→ **Problem**
Of all the lines below, return only those starting with the line holding "One Nb vacancy" and going on through the line holding "S 12.94 8.279 22.787", exactly as written.
▼
Relaxed point defects in Rb3NbS3Te (Pnma)

Each is one defect in a periodic cell, named by the atoms that it adds and removes. Nearby atoms may have rearranged, and its site needn't be the most stable one. Unless it was free, the lattice is the bulk crystal's, which may come from another functional.

One Nb vacancy (Nb7Rb24S24Te8, net moment 1 μB), relaxed in r2SCAN+rVV10:
63
Lattice="-9.9301 0 -10.0731 0 0 20.1462 19.8603 10.9981 10.0731" pbc="T T T"
Nb -2.816 2.749 -4.911
Rb -5.764 0.566 -2.759
S -3.083 2.75 -2.655
Rb -0.669 4.992 -2.186
Nb 2.116 2.749 -0.152
S -6.682 0.527 0.517
S 3.244 4.62 0.456
Rb -4.009 2.752 0.557
Te -0.318 2.749 0.901
Rb 10.509 10.497 2.217
S 8.014 8.245 2.466
Rb 5.542 6.04 2.879
Te 4.695 2.749 4.102
Rb 1.118 2.749 4.455
S 8.251 4.609 4.517
S -1.722 0.874 4.608
Nb -2.822 2.75 5.242
S 11.514 10.109 5.482
Rb 8.714 8.182 5.659
Te 5.146 8.203 5.991
Rb -5.61 0.501 7.264
Rb 4.164 4.933 7.312
S -3.042 2.75 7.513
S 1.651 2.748 7.645
Rb -0.645 0.434 7.794
Rb -0.644 5.065 7.794
Te 10.173 8.24 9.19
Rb 13.734 8.245 9.523
S 6.65 6.427 9.642
S 16.58 10.069 9.641
Te 2.215 2.749 10.025
Nb 7.765 8.283 10.28
S -6.686 0.879 10.53
S 3.246 4.973 10.588
Rb -3.851 2.749 10.689
Rb 10.508 5.999 12.29
Rb 10.557 10.481 12.261
S 8.014 8.253 12.54
S 12.941 8.217 12.713
Rb 5.548 6.018 12.921
Rb 15.478 10.48 12.92
Te 4.691 2.749 14.245
S -1.68 0.889 14.592
Rb 1.177 2.748 14.589
S 8.208 4.625 14.681
Nb 12.667 8.248 14.961
S 1.644 6.341 15.534
S 11.575 10.157 15.532
S 11.513 6.389 15.555
Rb 8.714 8.316 15.732
Te 5.147 8.293 16.064
Rb 4.32 4.998 17.338
S 1.879 2.749 17.733
Rb -0.671 0.507 17.961
Te 10.174 8.257 19.263
Rb 13.734 8.251 19.597
S 6.677 6.295 19.777
S 16.606 10.201 19.777
Nb 7.765 8.214 20.353
Rb 10.556 6.015 22.335
S 12.94 8.279 22.787
Rb 15.471 10.457 23.025
Nb 12.667 8.249 25.035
▲
→ **Solution to this problem**
One Nb vacancy (Nb7Rb24S24Te8, net moment 1 μB), relaxed in r2SCAN+rVV10:
63
Lattice="-9.9301 0 -10.0731 0 0 20.1462 19.8603 10.9981 10.0731" pbc="T T T"
Nb -2.816 2.749 -4.911
Rb -5.764 0.566 -2.759
S -3.083 2.75 -2.655
Rb -0.669 4.992 -2.186
Nb 2.116 2.749 -0.152
S -6.682 0.527 0.517
S 3.244 4.62 0.456
Rb -4.009 2.752 0.557
Te -0.318 2.749 0.901
Rb 10.509 10.497 2.217
S 8.014 8.245 2.466
Rb 5.542 6.04 2.879
Te 4.695 2.749 4.102
Rb 1.118 2.749 4.455
S 8.251 4.609 4.517
S -1.722 0.874 4.608
Nb -2.822 2.75 5.242
S 11.514 10.109 5.482
Rb 8.714 8.182 5.659
Te 5.146 8.203 5.991
Rb -5.61 0.501 7.264
Rb 4.164 4.933 7.312
S -3.042 2.75 7.513
S 1.651 2.748 7.645
Rb -0.645 0.434 7.794
Rb -0.644 5.065 7.794
Te 10.173 8.24 9.19
Rb 13.734 8.245 9.523
S 6.65 6.427 9.642
S 16.58 10.069 9.641
Te 2.215 2.749 10.025
Nb 7.765 8.283 10.28
S -6.686 0.879 10.53
S 3.246 4.973 10.588
Rb -3.851 2.749 10.689
Rb 10.508 5.999 12.29
Rb 10.557 10.481 12.261
S 8.014 8.253 12.54
S 12.941 8.217 12.713
Rb 5.548 6.018 12.921
Rb 15.478 10.48 12.92
Te 4.691 2.749 14.245
S -1.68 0.889 14.592
Rb 1.177 2.748 14.589
S 8.208 4.625 14.681
Nb 12.667 8.248 14.961
S 1.644 6.341 15.534
S 11.575 10.157 15.532
S 11.513 6.389 15.555
Rb 8.714 8.316 15.732
Te 5.147 8.293 16.064
Rb 4.32 4.998 17.338
S 1.879 2.749 17.733
Rb -0.671 0.507 17.961
Te 10.174 8.257 19.263
Rb 13.734 8.251 19.597
S 6.677 6.295 19.777
S 16.606 10.201 19.777
Nb 7.765 8.214 20.353
Rb 10.556 6.015 22.335
S 12.94 8.279 22.787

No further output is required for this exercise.